● **Task statement**: All lines in the material containing the word "bilayer" need to be copied.

● **Data in this exercise**:

---+---

Properties predicted by machine learning for real and hypothetical materials:

- bilayer CrBr3: ML-r²SCAN+rVV10 (remark: this method failed a lab check) interfacial work of separation 0.202 J/m^2
- 2L-CaHBr: ML-r²SCAN+rVV10 (remark: this method failed a lab check) interfacial work of separation 0.278 J/m^2
- 2L-CrSb2S7: ML-r²SCAN+rVV10 (remark: this method failed a lab check) interfacial work of separation 0.291 J/m^2
- bilayer PbBi2Te2S2: ML-r²SCAN+rVV10 (remark: this method failed a lab check) interfacial work of separation 0.291 J/m^2
- bilayer Ta4Cd2ReSe12: ML-r²SCAN+rVV10 (remark: this method failed a lab check) interfacial work of separation 0.346 J/m^2
- 2L-AlSiSe3: ML-r²SCAN+rVV10 (remark: this method failed a lab check) interfacial work of separation 0.246 J/m^2
- bilayer 1T-Nb2NiS2: ML-r²SCAN+rVV10 (remark: this method failed a lab check) interfacial work of separation 0.442 J/m^2
- 2L-AuAgI4: ML-r²SCAN+rVV10 (remark: this method failed a lab check) interfacial work of separation 0.264 J/m^2
- 2L-Mn3Pb2Te2: ML-r²SCAN+rVV10 (remark: this method failed a lab check) interfacial work of separation 0.405 J/m^2
- bilayer Pt2Se: ML-r²SCAN+rVV10 (remark: this method failed a lab check) interfacial work of separation 0.547 J/m^2
- 2L-WFe2Te2: ML-r²SCAN+rVV10 (remark: this method failed a lab check) interfacial work of separation 0.374 J/m^2
- 2L-TiTeSe4: ML-r²SCAN+rVV10 (remark: this method failed a lab check) interfacial work of separation 0.293 J/m^2
- bilayer Ta2PdTe6: ML-r²SCAN+rVV10 (remark: this method failed a lab check) interfacial work of separation 0.352 J/m^2
- bilayer Ca2FeO3I: ML-r²SCAN+rVV10 (remark: this method failed a lab check) interfacial work of separation 0.286 J/m^2
- 2L-Cu2As4S3Cl2: ML-r²SCAN+rVV10 (remark: this method failed a lab check) interfacial work of separation 0.351 J/m^2
- 2L-LaI2: ML-r²SCAN+rVV10 (remark: this method failed a lab check) interfacial work of separation 0.211 J/m^2
- 2L-SnTe: ML-r²SCAN+rVV10 (remark: this method failed a lab check) interfacial work of separation 0.387 J/m^2
- 2L-SnBr2: ML-r²SCAN+rVV10 (remark: this method failed a lab check) interfacial work of separation 0.208 J/m^2
- 2L-CdC2NH2Br: ML-r²SCAN+rVV10 (remark: this method failed a lab check) interfacial work of separation 0.295 J/m^2
- 2L-TcTe3F: ML-r²SCAN+rVV10 (remark: this method failed a lab check) interfacial work of separation 0.330 J/m^2
- 2L-As2SO6: ML-r²SCAN+rVV10 (remark: this method failed a lab check) interfacial work of separation 0.315 J/m^2
- 2L-LuPS4: ML-r²SCAN+rVV10 (remark: this method failed a lab check) interfacial work of separation 0.228 J/m^2
- bilayer AgGaP2Se6: ML-r²SCAN+rVV10 (remark: this method failed a lab check) interfacial work of separation 0.266 J/m^2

---+---

● **Output**:
- bilayer CrBr3: ML-r²SCAN+rVV10 (remark: this method failed a lab check) interfacial work of separation 0.202 J/m^2
- bilayer PbBi2Te2S2: ML-r²SCAN+rVV10 (remark: this method failed a lab check) interfacial work of separation 0.291 J/m^2
- bilayer Ta4Cd2ReSe12: ML-r²SCAN+rVV10 (remark: this method failed a lab check) interfacial work of separation 0.346 J/m^2
- bilayer 1T-Nb2NiS2: ML-r²SCAN+rVV10 (remark: this method failed a lab check) interfacial work of separation 0.442 J/m^2
- bilayer Pt2Se: ML-r²SCAN+rVV10 (remark: this method failed a lab check) interfacial work of separation 0.547 J/m^2
- bilayer Ta2PdTe6: ML-r²SCAN+rVV10 (remark: this method failed a lab check) interfacial work of separation 0.352 J/m^2
- bilayer Ca2FeO3I: ML-r²SCAN+rVV10 (remark: this method failed a lab check) interfacial work of separation 0.286 J/m^2
- bilayer AgGaP2Se6: ML-r²SCAN+rVV10 (remark: this method failed a lab check) interfacial work of separation 0.266 J/m^2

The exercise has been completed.